Using the data below, repeat all of it precisely.

### SUPPLIED DATA
....

Rough figures, taken from calculations and perturbed at random

| Formula | Space group | System | Theory | Remark | (+/-) thermodynamic transition level below the conduction band edge [eV] |
|---|---|---|---|---|---|
| monoclinic HfO2 | P21/c | Sr on Hf's site next to interstitial H | approximate HSE06 hybrid DFT | the host may rearrange around Sr_Hf–H_i(+1) | 4.72 |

....

### RESULT
Rough figures, taken from calculations and perturbed at random

| Formula | Space group | System | Theory | Remark | (+/-) thermodynamic transition level below the conduction band edge [eV] |
|---|---|---|---|---|---|
| monoclinic HfO2 | P21/c | Sr on Hf's site next to interstitial H | approximate HSE06 hybrid DFT | the host may rearrange around Sr_Hf–H_i(+1) | 4.72 |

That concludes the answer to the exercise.